→ **Problem to solve**:
Restate word for word every line from the top of the data below down through the line that holds "O -5.767 -5.814 10.746".

Top of Recorded data

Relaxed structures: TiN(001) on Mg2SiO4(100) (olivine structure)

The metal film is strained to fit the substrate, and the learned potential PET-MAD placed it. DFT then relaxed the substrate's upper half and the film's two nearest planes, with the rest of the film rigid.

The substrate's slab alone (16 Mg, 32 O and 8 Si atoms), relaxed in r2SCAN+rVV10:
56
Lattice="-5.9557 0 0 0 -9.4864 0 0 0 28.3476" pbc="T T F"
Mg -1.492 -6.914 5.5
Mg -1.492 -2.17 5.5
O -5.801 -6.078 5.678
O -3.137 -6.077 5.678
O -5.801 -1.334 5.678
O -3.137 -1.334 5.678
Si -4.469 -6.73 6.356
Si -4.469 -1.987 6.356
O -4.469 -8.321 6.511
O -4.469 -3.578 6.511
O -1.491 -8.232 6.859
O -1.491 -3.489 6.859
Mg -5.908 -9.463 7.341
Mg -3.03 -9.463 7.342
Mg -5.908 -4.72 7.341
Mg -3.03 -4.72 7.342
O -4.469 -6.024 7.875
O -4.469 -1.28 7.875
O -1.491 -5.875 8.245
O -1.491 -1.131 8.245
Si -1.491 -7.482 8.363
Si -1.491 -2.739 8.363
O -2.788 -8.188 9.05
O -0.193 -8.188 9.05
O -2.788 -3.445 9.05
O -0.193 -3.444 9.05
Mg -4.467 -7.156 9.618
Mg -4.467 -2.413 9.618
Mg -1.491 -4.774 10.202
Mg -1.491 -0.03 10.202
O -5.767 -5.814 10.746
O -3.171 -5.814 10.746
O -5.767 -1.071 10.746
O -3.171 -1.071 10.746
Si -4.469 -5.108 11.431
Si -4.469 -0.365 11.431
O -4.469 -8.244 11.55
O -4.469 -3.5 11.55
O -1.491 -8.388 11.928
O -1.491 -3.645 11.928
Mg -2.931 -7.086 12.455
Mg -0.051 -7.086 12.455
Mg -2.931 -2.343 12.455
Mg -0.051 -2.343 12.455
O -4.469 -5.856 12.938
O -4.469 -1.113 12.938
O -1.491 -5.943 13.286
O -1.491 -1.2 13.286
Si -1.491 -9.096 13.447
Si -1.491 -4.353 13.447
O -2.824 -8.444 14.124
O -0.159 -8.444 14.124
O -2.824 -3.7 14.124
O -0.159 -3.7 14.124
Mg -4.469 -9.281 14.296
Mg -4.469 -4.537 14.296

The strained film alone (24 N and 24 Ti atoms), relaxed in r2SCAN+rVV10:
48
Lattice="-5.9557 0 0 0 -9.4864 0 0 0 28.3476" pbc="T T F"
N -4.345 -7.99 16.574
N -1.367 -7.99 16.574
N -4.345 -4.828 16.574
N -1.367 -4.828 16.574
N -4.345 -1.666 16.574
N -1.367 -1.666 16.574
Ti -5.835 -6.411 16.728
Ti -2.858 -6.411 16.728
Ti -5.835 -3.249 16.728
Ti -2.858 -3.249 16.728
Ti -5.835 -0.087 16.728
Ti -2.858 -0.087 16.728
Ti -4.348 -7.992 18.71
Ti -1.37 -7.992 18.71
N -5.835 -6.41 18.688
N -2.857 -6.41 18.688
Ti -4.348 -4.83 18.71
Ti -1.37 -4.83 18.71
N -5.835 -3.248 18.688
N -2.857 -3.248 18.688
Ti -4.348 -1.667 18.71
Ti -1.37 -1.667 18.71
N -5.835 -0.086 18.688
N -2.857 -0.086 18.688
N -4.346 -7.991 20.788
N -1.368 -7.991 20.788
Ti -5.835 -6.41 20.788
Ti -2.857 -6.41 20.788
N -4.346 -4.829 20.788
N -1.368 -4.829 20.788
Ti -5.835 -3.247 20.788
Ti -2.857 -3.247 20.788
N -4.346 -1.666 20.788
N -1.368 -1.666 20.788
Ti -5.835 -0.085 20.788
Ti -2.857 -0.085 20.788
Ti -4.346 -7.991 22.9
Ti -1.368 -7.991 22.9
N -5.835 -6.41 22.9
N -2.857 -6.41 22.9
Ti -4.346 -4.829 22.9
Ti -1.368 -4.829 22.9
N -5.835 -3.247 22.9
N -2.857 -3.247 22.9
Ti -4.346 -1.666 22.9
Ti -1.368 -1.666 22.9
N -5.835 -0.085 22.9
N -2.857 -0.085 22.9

Bottom of Recorded data

→ **Written solution**:
Relaxed structures: TiN(001) on Mg2SiO4(100) (olivine structure)

The metal film is strained to fit the substrate, and the learned potential PET-MAD placed it. DFT then relaxed the substrate's upper half and the film's two nearest planes, with the rest of the film rigid.

The substrate's slab alone (16 Mg, 32 O and 8 Si atoms), relaxed in r2SCAN+rVV10:
56
Lattice="-5.9557 0 0 0 -9.4864 0 0 0 28.3476" pbc="T T F"
Mg -1.492 -6.914 5.5
Mg -1.492 -2.17 5.5
O -5.801 -6.078 5.678
O -3.137 -6.077 5.678
O -5.801 -1.334 5.678
O -3.137 -1.334 5.678
Si -4.469 -6.73 6.356
Si -4.469 -1.987 6.356
O -4.469 -8.321 6.511
O -4.469 -3.578 6.511
O -1.491 -8.232 6.859
O -1.491 -3.489 6.859
Mg -5.908 -9.463 7.341
Mg -3.03 -9.463 7.342
Mg -5.908 -4.72 7.341
Mg -3.03 -4.72 7.342
O -4.469 -6.024 7.875
O -4.469 -1.28 7.875
O -1.491 -5.875 8.245
O -1.491 -1.131 8.245
Si -1.491 -7.482 8.363
Si -1.491 -2.739 8.363
O -2.788 -8.188 9.05
O -0.193 -8.188 9.05
O -2.788 -3.445 9.05
O -0.193 -3.444 9.05
Mg -4.467 -7.156 9.618
Mg -4.467 -2.413 9.618
Mg -1.491 -4.774 10.202
Mg -1.491 -0.03 10.202
O -5.767 -5.814 10.746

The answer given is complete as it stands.